• _WORK REQUEST_: Gather each line of the entries below that includes "vacant".
┄┄┄┄┄┄┄┄┄┄┄┄┄┄┄┄┄┄┄┄
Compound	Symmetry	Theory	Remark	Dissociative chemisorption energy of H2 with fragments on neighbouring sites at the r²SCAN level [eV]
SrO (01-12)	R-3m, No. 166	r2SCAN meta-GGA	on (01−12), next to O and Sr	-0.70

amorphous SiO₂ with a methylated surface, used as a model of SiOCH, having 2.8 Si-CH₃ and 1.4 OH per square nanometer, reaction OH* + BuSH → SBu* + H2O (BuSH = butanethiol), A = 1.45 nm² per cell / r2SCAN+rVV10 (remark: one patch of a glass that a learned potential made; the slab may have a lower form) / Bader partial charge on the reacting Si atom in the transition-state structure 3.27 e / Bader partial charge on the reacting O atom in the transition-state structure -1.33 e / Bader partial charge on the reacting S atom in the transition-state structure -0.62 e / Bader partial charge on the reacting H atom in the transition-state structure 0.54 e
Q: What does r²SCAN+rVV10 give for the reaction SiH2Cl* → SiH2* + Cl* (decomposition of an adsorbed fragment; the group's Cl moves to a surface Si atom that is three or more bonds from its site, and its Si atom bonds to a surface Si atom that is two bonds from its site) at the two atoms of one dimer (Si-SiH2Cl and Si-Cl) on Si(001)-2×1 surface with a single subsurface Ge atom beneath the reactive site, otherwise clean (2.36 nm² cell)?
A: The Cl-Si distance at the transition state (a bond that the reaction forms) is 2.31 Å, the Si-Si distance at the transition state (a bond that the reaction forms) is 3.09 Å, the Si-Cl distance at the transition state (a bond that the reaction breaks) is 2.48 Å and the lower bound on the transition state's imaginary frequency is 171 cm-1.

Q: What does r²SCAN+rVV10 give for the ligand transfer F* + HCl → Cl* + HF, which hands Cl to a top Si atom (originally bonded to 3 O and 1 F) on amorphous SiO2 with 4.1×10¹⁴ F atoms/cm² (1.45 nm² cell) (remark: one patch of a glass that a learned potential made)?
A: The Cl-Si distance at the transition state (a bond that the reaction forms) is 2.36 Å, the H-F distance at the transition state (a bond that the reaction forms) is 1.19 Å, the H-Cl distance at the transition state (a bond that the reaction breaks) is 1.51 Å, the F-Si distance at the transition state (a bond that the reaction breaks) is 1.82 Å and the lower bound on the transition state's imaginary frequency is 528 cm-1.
┄┄┄┄┄┄┄┄┄┄┄┄┄┄┄┄┄┄┄┄
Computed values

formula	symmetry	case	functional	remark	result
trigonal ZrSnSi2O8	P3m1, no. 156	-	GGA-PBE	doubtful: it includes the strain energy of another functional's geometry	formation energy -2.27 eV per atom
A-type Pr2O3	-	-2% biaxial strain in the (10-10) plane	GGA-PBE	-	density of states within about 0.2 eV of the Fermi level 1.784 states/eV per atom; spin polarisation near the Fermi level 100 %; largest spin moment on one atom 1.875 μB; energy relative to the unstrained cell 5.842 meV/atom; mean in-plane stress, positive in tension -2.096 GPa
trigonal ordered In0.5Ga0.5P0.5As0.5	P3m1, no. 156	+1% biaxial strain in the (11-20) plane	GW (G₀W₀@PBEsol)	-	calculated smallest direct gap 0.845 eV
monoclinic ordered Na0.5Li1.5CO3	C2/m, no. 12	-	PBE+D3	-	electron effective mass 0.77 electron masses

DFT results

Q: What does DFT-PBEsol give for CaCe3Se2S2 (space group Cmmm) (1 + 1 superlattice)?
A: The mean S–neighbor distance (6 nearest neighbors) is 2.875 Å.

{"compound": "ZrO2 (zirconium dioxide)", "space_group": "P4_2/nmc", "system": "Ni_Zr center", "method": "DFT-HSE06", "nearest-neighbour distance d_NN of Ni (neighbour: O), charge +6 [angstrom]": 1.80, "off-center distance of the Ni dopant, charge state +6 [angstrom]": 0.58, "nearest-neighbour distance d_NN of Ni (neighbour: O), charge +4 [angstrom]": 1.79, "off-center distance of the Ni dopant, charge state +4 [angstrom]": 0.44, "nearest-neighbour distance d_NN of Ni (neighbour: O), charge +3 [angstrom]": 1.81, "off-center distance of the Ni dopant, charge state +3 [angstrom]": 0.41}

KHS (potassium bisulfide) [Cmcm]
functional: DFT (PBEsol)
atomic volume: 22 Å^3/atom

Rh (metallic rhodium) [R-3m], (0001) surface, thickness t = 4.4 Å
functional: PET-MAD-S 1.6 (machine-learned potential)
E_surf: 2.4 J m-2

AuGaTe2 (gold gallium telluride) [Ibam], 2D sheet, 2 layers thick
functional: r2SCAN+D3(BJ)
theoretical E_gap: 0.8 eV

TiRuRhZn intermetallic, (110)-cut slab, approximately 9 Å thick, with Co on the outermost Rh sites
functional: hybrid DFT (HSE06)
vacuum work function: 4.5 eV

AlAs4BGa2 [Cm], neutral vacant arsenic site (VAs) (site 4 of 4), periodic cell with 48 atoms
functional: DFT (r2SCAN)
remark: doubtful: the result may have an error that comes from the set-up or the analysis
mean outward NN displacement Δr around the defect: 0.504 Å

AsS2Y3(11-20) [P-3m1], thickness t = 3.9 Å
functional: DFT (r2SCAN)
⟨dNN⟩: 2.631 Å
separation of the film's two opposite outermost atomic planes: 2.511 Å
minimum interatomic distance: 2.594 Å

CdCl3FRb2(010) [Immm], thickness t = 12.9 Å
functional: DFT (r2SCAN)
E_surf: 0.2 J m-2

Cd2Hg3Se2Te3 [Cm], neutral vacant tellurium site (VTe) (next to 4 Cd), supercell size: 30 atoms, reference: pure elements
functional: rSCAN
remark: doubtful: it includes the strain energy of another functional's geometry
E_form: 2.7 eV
┄┄┄┄┄┄┄┄┄┄┄┄┄┄┄┄┄┄┄┄
• _REPLY TO THE EXERCISE_:
AlAs4BGa2 [Cm], neutral vacant arsenic site (VAs) (site 4 of 4), periodic cell with 48 atoms
Cd2Hg3Se2Te3 [Cm], neutral vacant tellurium site (VTe) (next to 4 Cd), supercell size: 30 atoms, reference: pure elements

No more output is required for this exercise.